▸ Work request: Beginning at the line containing "O 7.478 4.739 19.373" in the material below and ending at the line containing "Al 6.585 5.758 23.727", return each line exactly and add nothing.

▸ Dataset excerpts:
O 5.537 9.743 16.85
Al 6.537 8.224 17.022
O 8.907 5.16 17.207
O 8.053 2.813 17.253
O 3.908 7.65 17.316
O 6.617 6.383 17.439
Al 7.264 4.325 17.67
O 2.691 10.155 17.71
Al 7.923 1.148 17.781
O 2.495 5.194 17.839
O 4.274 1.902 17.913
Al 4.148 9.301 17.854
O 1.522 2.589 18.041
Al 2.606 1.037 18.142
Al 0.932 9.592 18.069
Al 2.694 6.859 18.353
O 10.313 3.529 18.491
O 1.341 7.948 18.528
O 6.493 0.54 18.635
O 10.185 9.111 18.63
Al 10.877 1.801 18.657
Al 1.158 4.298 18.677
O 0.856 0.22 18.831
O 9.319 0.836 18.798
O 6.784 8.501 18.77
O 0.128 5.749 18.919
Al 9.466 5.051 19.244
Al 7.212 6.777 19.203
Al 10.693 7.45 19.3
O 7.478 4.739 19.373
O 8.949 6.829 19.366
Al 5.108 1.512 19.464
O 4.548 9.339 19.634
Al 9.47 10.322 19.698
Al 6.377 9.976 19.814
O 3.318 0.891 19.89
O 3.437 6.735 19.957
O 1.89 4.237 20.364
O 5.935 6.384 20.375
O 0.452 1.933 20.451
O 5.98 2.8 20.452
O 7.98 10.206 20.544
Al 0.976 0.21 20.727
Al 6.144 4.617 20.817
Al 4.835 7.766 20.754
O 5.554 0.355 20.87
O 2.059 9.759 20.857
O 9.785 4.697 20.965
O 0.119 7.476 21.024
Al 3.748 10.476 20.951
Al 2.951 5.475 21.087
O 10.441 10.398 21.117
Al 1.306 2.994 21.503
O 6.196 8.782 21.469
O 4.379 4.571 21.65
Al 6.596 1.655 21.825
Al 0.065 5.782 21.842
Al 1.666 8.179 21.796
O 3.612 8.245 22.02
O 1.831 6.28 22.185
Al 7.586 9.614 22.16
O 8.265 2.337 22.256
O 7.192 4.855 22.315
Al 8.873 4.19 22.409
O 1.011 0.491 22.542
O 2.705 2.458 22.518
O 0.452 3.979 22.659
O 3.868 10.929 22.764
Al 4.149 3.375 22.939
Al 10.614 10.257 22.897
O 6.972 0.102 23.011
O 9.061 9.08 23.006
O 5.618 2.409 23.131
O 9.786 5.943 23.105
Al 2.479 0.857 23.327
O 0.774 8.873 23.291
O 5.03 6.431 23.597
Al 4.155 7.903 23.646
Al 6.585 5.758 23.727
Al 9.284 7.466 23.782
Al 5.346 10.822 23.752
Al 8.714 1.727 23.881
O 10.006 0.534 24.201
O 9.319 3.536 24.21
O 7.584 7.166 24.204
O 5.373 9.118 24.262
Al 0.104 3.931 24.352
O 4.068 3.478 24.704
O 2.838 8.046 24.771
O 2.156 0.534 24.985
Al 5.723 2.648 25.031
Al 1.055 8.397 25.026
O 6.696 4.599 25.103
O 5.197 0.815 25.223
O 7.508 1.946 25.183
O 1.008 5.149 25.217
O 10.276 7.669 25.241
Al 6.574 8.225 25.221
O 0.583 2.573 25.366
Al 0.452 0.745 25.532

▸ Written answer:
O 7.478 4.739 19.373
O 8.949 6.829 19.366
Al 5.108 1.512 19.464
O 4.548 9.339 19.634
Al 9.47 10.322 19.698
Al 6.377 9.976 19.814
O 3.318 0.891 19.89
O 3.437 6.735 19.957
O 1.89 4.237 20.364
O 5.935 6.384 20.375
O 0.452 1.933 20.451
O 5.98 2.8 20.452
O 7.98 10.206 20.544
Al 0.976 0.21 20.727
Al 6.144 4.617 20.817
Al 4.835 7.766 20.754
O 5.554 0.355 20.87
O 2.059 9.759 20.857
O 9.785 4.697 20.965
O 0.119 7.476 21.024
Al 3.748 10.476 20.951
Al 2.951 5.475 21.087
O 10.441 10.398 21.117
Al 1.306 2.994 21.503
O 6.196 8.782 21.469
O 4.379 4.571 21.65
Al 6.596 1.655 21.825
Al 0.065 5.782 21.842
Al 1.666 8.179 21.796
O 3.612 8.245 22.02
O 1.831 6.28 22.185
Al 7.586 9.614 22.16
O 8.265 2.337 22.256
O 7.192 4.855 22.315
Al 8.873 4.19 22.409
O 1.011 0.491 22.542
O 2.705 2.458 22.518
O 0.452 3.979 22.659
O 3.868 10.929 22.764
Al 4.149 3.375 22.939
Al 10.614 10.257 22.897
O 6.972 0.102 23.011
O 9.061 9.08 23.006
O 5.618 2.409 23.131
O 9.786 5.943 23.105
Al 2.479 0.857 23.327
O 0.774 8.873 23.291
O 5.03 6.431 23.597
Al 4.155 7.903 23.646
Al 6.585 5.758 23.727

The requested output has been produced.